*What to work on*.
Below are some records. Return exactly the lines from the one containing "- Y₂Al (No." through the one containing "- MgNb₂Ru₃ (No.", both included, and only those.

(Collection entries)
Calculated properties

- YNb2N4 (Cmcm): r2SCAN interband ε2 (0.5 eV) 1.3, interband ε2 (0.75 eV) 1.8, interband ε2 (1 eV) 3.9, interband ε2 (1.25 eV) 7.3, interband ε2 (1.5 eV) 8.3, interband ε2 (2 eV) 6.5
- HfTaCo (No. 69): r2SCAN interband ε2 (0.5 eV) 101, interband ε2 (0.75 eV) 66, interband ε2 (1 eV) 53, interband ε2 (1.25 eV) 41, interband ε2 (1.5 eV) 36, interband ε2 (2 eV) 25
- CuAl₄ (No. 87): r2SCAN interband ε2 (3 eV) 13, interband ε2 (5 eV) 3.7
- Y₂Al (No. 139): r2SCAN interband ε2 (3 eV) 11, interband ε2 (5 eV) 4.5
- Ta₃Nb₄Ni₆ (No. 166): r2SCAN interband ε2 (0.5 eV) 133, interband ε2 (0.75 eV) 94, interband ε2 (1 eV) 54, interband ε2 (1.25 eV) 41, interband ε2 (1.5 eV) 34, interband ε2 (2 eV) 24
- LaHfPd₂ (No. 123): r2SCAN interband ε2 (0.5 eV) 49, interband ε2 (0.75 eV) 35, interband ε2 (1 eV) 27, interband ε2 (1.25 eV) 21, interband ε2 (1.5 eV) 15, interband ε2 (2 eV) 12
- IrSnP (No. 14): r2SCAN interband ε2 (3 eV) 16, interband ε2 (5 eV) 12
- Sr2Pd4Sn3 (Cmce): r2SCAN interband ε2 (3 eV) 7.5, interband ε2 (5 eV) 6.3
- MgNb₂Ru₃ (No. 123): r2SCAN interband ε2 (0.5 eV) 43, interband ε2 (0.75 eV) 33, interband ε2 (1 eV) 31, interband ε2 (1.25 eV) 31, interband ε2 (1.5 eV) 36, interband ε2 (2 eV) 32
- Sr₅Ag₅Zn₂ (No. 12): r2SCAN interband ε2 (0.5 eV) 80, interband ε2 (0.75 eV) 49, interband ε2 (1 eV) 31, interband ε2 (1.25 eV) 21, interband ε2 (1.5 eV) 15, interband ε2 (2 eV) 9.5
- Y₃ScZn₂ (No. 123): r2SCAN interband ε2 (3 eV) 12, interband ε2 (5 eV) 5.0
- MgPt₂Sn₂ (No. 12): r2SCAN interband ε2 (0.5 eV) 23, interband ε2 (0.75 eV) 17, interband ε2 (1 eV) 18, interband ε2 (1.25 eV) 23, interband ε2 (1.5 eV) 25, interband ε2 (2 eV) 17
- Ta2Nb2Ru (I4/mmm): r2SCAN interband ε2 (0.5 eV) 65, interband ε2 (0.75 eV) 58, interband ε2 (1 eV) 51, interband ε2 (1.25 eV) 47, interband ε2 (1.5 eV) 42, interband ε2 (2 eV) 29
- Sr₂AgIn₆ (No. 164): r2SCAN interband ε2 (0.5 eV) 101, interband ε2 (0.75 eV) 67, interband ε2 (1 eV) 47, interband ε2 (1.25 eV) 32, interband ε2 (1.5 eV) 23, interband ε2 (2 eV) 13
- Sc₂MgRh₅Si₂ (No. 127): r2SCAN interband ε2 (0.5 eV) 69, interband ε2 (0.75 eV) 46, interband ε2 (1 eV) 33, interband ε2 (1.25 eV) 33, interband ε2 (1.5 eV) 22, interband ε2 (2 eV) 15
- BaCa2Pd (Cmcm): r2SCAN interband ε2 (0.5 eV) 49, interband ε2 (0.75 eV) 41, interband ε2 (1 eV) 30, interband ε2 (1.25 eV) 26, interband ε2 (1.5 eV) 16, interband ε2 (2 eV) 8.5
- TiVAl (No. 194): r2SCAN interband ε2 (0.5 eV) 38, interband ε2 (0.75 eV) 25, interband ε2 (1 eV) 21, interband ε2 (1.25 eV) 26, interband ε2 (1.5 eV) 29, interband ε2 (2 eV) 32
- Y₃Cu₄Ga₄ (No. 71): r2SCAN interband ε2 (0.5 eV) 70, interband ε2 (0.75 eV) 37, interband ε2 (1 eV) 24, interband ε2 (1.25 eV) 21, interband ε2 (1.5 eV) 19, interband ε2 (2 eV) 11
- YCoAl3 (Pnma): r2SCAN interband ε2 (0.5 eV) 59, interband ε2 (0.75 eV) 52, interband ε2 (1 eV) 36, interband ε2 (1.25 eV) 23, interband ε2 (1.5 eV) 16, interband ε2 (2 eV) 13
- Li₂Pd₃Ge (No. 164): r2SCAN interband ε2 (3 eV) 8.6, interband ε2 (5 eV) 5.8
- BaAlF₆ (No. 166): r2SCAN interband ε2 (3 eV) 0.42, interband ε2 (5 eV) 0.00
- La₂RhIn (No. 62): r2SCAN interband ε2 (3 eV) 13, interband ε2 (5 eV) 8.3
- Fe₆GeSi (No. 123): r2SCAN interband ε2 (3 eV) 11, interband ε2 (5 eV) 8.2
- Mg₂Ir₅BeB₂ (No. 127): r2SCAN interband ε2 (3 eV) 11, interband ε2 (5 eV) 11
- Sr₂AgZn (No. 123): r2SCAN interband ε2 (3 eV) 6.2, interband ε2 (5 eV) 4.1
- Au₄Sb (No. 74): r2SCAN interband ε2 (3 eV) 13, interband ε2 (5 eV) 5.4
- Rh₅Zn₂SnB₂ (No. 127): r2SCAN interband ε2 (0.5 eV) 47, interband ε2 (0.75 eV) 51, interband ε2 (1 eV) 33, interband ε2 (1.25 eV) 25, interband ε2 (1.5 eV) 21, interband ε2 (2 eV) 20
- Ti₃Ta₂MoB₄ (No. 38): r2SCAN interband ε2 (0.5 eV) 60, interband ε2 (0.75 eV) 36, interband ε2 (1 eV) 24, interband ε2 (1.25 eV) 21, interband ε2 (1.5 eV) 21, interband ε2 (2 eV) 25
- Pt₃AuSn₆ (No. 166): r2SCAN interband ε2 (3 eV) 14, interband ε2 (5 eV) 7.4
- ZrPtZn₁₁ (No. 12): r2SCAN interband ε2 (3 eV) 22, interband ε2 (5 eV) 6.6
- Cu₃PO₄ (No. 215): r2SCAN interband ε2 (3 eV) 1.7, interband ε2 (5 eV) 2.1
- SrPdIn₆ (No. 123): r2SCAN interband ε2 (3 eV) 13, interband ε2 (5 eV) 4.1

*Answer section*.
- Y₂Al (No. 139): r2SCAN interband ε2 (3 eV) 11, interband ε2 (5 eV) 4.5
- Ta₃Nb₄Ni₆ (No. 166): r2SCAN interband ε2 (0.5 eV) 133, interband ε2 (0.75 eV) 94, interband ε2 (1 eV) 54, interband ε2 (1.25 eV) 41, interband ε2 (1.5 eV) 34, interband ε2 (2 eV) 24
- LaHfPd₂ (No. 123): r2SCAN interband ε2 (0.5 eV) 49, interband ε2 (0.75 eV) 35, interband ε2 (1 eV) 27, interband ε2 (1.25 eV) 21, interband ε2 (1.5 eV) 15, interband ε2 (2 eV) 12
- IrSnP (No. 14): r2SCAN interband ε2 (3 eV) 16, interband ε2 (5 eV) 12
- Sr2Pd4Sn3 (Cmce): r2SCAN interband ε2 (3 eV) 7.5, interband ε2 (5 eV) 6.3
- MgNb₂Ru₃ (No. 123): r2SCAN interband ε2 (0.5 eV) 43, interband ε2 (0.75 eV) 33, interband ε2 (1 eV) 31, interband ε2 (1.25 eV) 31, interband ε2 (1.5 eV) 36, interband ε2 (2 eV) 32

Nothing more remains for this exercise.